• Description of the task: Exact reproduction of every entry is required.

--- Data provided Enclosed Below ---

- CdVO(SeO3)2 (space group P21/c): ML-r2SCAN+U predicted gap slope with log volume 1.34 eV
- Ba3ZrTi2O9 (space group P1): ML-r2SCAN Debye temperature 507 K
- Ag2Fe2WO5 (space group P1): ML-r2SCAN+U size of the spin polarisation at Fermi level 2.1 %
- CsTlSn3HgBr12 (space group I-4c2): ML-r2SCAN+rVV10 distance to the next conduction band 0.28 eV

formula & symmetry & method & result \\
\hline
Al7O10 & C2/m & ML-HSE06, on the structure from r2SCAN & electronic part of the relative permittivity (εel) 2.91 \\
InGa4Al5P8As2 & P2 & ML-r2SCANh & estimated band gap 2.28 eV \\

--- End of Enclosed Data provided ---

• Answer box:
- CdVO(SeO3)2 (space group P21/c): ML-r2SCAN+U predicted gap slope with log volume 1.34 eV
- Ba3ZrTi2O9 (space group P1): ML-r2SCAN Debye temperature 507 K
- Ag2Fe2WO5 (space group P1): ML-r2SCAN+U size of the spin polarisation at Fermi level 2.1 %
- CsTlSn3HgBr12 (space group I-4c2): ML-r2SCAN+rVV10 distance to the next conduction band 0.28 eV

formula & symmetry & method & result \\
\hline
Al7O10 & C2/m & ML-HSE06, on the structure from r2SCAN & electronic part of the relative permittivity (εel) 2.91 \\
InGa4Al5P8As2 & P2 & ML-r2SCANh & estimated band gap 2.28 eV \\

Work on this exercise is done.